## TASK TO CARRY OUT
All of the entries are to be restated word for word.
Segment Start: DATA FOR THIS EXERCISE
ML estimates for known or invented materials (not calculations):

an ML model of a dielectric-dependent hybrid+SOC run on β-Al1.5Ga0.5O3/β-Al0.75In0.5Ga0.75O3 on β-Al0.25Ga1.75O3(010) (remark: this method failed a lab check) finished: hole barrier from the first layer into the second = -0.20 eV
ML-r2SCAN+rVV10 run on glassy SiO2-Al2O3-P2O5 (25 mol% Al2O3 and 13.9 mol% P2O5, balance SiO2) (remark: a learned potential made the glass) finished: Young's modulus = 72 GPa
ML-r2SCAN with HSE06 band edges run on Si (001) contacted by FeGe, with segregated W (remark: this method failed a lab check) finished: electron barrier = 0.48 eV
ML-r²SCAN run on Cs3MnPd3S8 [P-421m] finished: hole mass = 5.0 m_e
ML-r2SCAN+rVV10 run on interface between In (101) and YSi (111) (remark: this method failed a lab check) finished: work of separation = 1.45 J/m²
ML-r2SCAN+rVV10 run on Cr2Cs4S5 [P-1, no. 2] finished: mean electron mass = 9.2 electron masses
ML-HSE06 run on SrZnAl2S5 [Pna21] finished: estimated band gap = 4.19 eV
ML-RPBE run on Bi2InLuPd8 [P-6m2, no. 187], (10-12) facet finished: adsorption energy of H by RPBE = -0.29 eV
ML-r2SCAN+rVV10 with HSE06 band edges run on MoSSe monolayer (S side down) in contact with VS2 (remark: this method failed a lab check) finished: electron barrier = 1.11 eV
ML-HSE06 run on CeW7O16 [C2] finished: estimated band gap = 0.67 eV
an ML model of a dielectric-dependent hybrid+SOC run on SrZrO3–LaAl0.5Y0.5O3 heterointerface, pseudomorphic on BaTiO3(001) (remark: this method failed a lab check) finished: electron barrier from the first layer into the second = 1.27 eV
ML-r2SCAN+rVV10 with HSE06 band edges run on aluminium thiophosphate (AlPS4) [P-42c, no. 112], point defect As_S (remark: further charges may be stable) finished: transition level above valence band (0/-1) = 2.20 eV
ML-HSE06 run on GeKNaO3 [Pna21, no. 33], (010) facet, from the bulk band edges finished: ionization potential = 4.92 eV
an ML model of a dielectric-dependent hybrid+SOC run on LaScO3/Na0.5Ag0.5TaO3 on BaSnO3(001) (remark: this method failed a lab check) finished: electron barrier from the first layer into the second = -2.17 eV
ML-r²SCAN run on TiPd gate on HfO2 (remark: a learned potential made the glass) finished: unrelaxed work of separation = 3.04 J/m²
ML-r2SCAN+rVV10 with HSE06 band edges run on Al2Ba3Ni4S10 [P21, no. 4], point defect Ge_S (remark: further charges may be stable) finished: transition level above valence band (+1/0) = 0.91 eV
an ML model of a dielectric-dependent hybrid+SOC run on BaHf0.25Ge0.75O3/Sr0.5Pb0.5HfO3 on Ca0.5Pb0.5HfO3(001) (remark: this method failed a lab check) finished: hole barrier from the first layer into the second = -0.94 eV
ML-r²SCAN run on Al4Cu3HO8 [P-1, no. 2] finished: static permittivity = 10.8
ML-r2SCAN+U run on Co5Cr3F26Rb7 [C2/m, no. 12] (remark: without LO-TO splitting) finished: top optical phonon = 594 cm⁻¹
ML-r²SCAN run on STi2 [P63/mmc, no. 194] finished: shear modulus = 88 GPa
ML-r2SCAN with HSE06 band edges run on AuPb2 on AlGaN2(0001) (remark: this method failed a lab check) finished: electron barrier = 1.42 eV
ML-r²SCAN run on bcc molybdenum, isolated Ga solute atom finished: heat of solution from its element = -0.22 eV
ML-r²SCAN run on InLa3SiTe7 [P63, no. 173], (10-10) facet finished: surface energy = 0.35 J/m²
ML-r2SCAN+rVV10 with HSE06 band edges run on SnS monolayer in contact with Bi (01-12) (remark: this method failed a lab check) finished: electron barrier = 1.01 eV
Segment End: DATA FOR THIS EXERCISE
## THE ANSWER
ML estimates for known or invented materials (not calculations):

an ML model of a dielectric-dependent hybrid+SOC run on β-Al1.5Ga0.5O3/β-Al0.75In0.5Ga0.75O3 on β-Al0.25Ga1.75O3(010) (remark: this method failed a lab check) finished: hole barrier from the first layer into the second = -0.20 eV
ML-r2SCAN+rVV10 run on glassy SiO2-Al2O3-P2O5 (25 mol% Al2O3 and 13.9 mol% P2O5, balance SiO2) (remark: a learned potential made the glass) finished: Young's modulus = 72 GPa
ML-r2SCAN with HSE06 band edges run on Si (001) contacted by FeGe, with segregated W (remark: this method failed a lab check) finished: electron barrier = 0.48 eV
ML-r²SCAN run on Cs3MnPd3S8 [P-421m] finished: hole mass = 5.0 m_e
ML-r2SCAN+rVV10 run on interface between In (101) and YSi (111) (remark: this method failed a lab check) finished: work of separation = 1.45 J/m²
ML-r2SCAN+rVV10 run on Cr2Cs4S5 [P-1, no. 2] finished: mean electron mass = 9.2 electron masses
ML-HSE06 run on SrZnAl2S5 [Pna21] finished: estimated band gap = 4.19 eV
ML-RPBE run on Bi2InLuPd8 [P-6m2, no. 187], (10-12) facet finished: adsorption energy of H by RPBE = -0.29 eV
ML-r2SCAN+rVV10 with HSE06 band edges run on MoSSe monolayer (S side down) in contact with VS2 (remark: this method failed a lab check) finished: electron barrier = 1.11 eV
ML-HSE06 run on CeW7O16 [C2] finished: estimated band gap = 0.67 eV
an ML model of a dielectric-dependent hybrid+SOC run on SrZrO3–LaAl0.5Y0.5O3 heterointerface, pseudomorphic on BaTiO3(001) (remark: this method failed a lab check) finished: electron barrier from the first layer into the second = 1.27 eV
ML-r2SCAN+rVV10 with HSE06 band edges run on aluminium thiophosphate (AlPS4) [P-42c, no. 112], point defect As_S (remark: further charges may be stable) finished: transition level above valence band (0/-1) = 2.20 eV
ML-HSE06 run on GeKNaO3 [Pna21, no. 33], (010) facet, from the bulk band edges finished: ionization potential = 4.92 eV
an ML model of a dielectric-dependent hybrid+SOC run on LaScO3/Na0.5Ag0.5TaO3 on BaSnO3(001) (remark: this method failed a lab check) finished: electron barrier from the first layer into the second = -2.17 eV
ML-r²SCAN run on TiPd gate on HfO2 (remark: a learned potential made the glass) finished: unrelaxed work of separation = 3.04 J/m²
ML-r2SCAN+rVV10 with HSE06 band edges run on Al2Ba3Ni4S10 [P21, no. 4], point defect Ge_S (remark: further charges may be stable) finished: transition level above valence band (+1/0) = 0.91 eV
an ML model of a dielectric-dependent hybrid+SOC run on BaHf0.25Ge0.75O3/Sr0.5Pb0.5HfO3 on Ca0.5Pb0.5HfO3(001) (remark: this method failed a lab check) finished: hole barrier from the first layer into the second = -0.94 eV
ML-r²SCAN run on Al4Cu3HO8 [P-1, no. 2] finished: static permittivity = 10.8
ML-r2SCAN+U run on Co5Cr3F26Rb7 [C2/m, no. 12] (remark: without LO-TO splitting) finished: top optical phonon = 594 cm⁻¹
ML-r²SCAN run on STi2 [P63/mmc, no. 194] finished: shear modulus = 88 GPa
ML-r2SCAN with HSE06 band edges run on AuPb2 on AlGaN2(0001) (remark: this method failed a lab check) finished: electron barrier = 1.42 eV
ML-r²SCAN run on bcc molybdenum, isolated Ga solute atom finished: heat of solution from its element = -0.22 eV
ML-r²SCAN run on InLa3SiTe7 [P63, no. 173], (10-10) facet finished: surface energy = 0.35 J/m²
ML-r2SCAN+rVV10 with HSE06 band edges run on SnS monolayer in contact with Bi (01-12) (remark: this method failed a lab check) finished: electron barrier = 1.01 eV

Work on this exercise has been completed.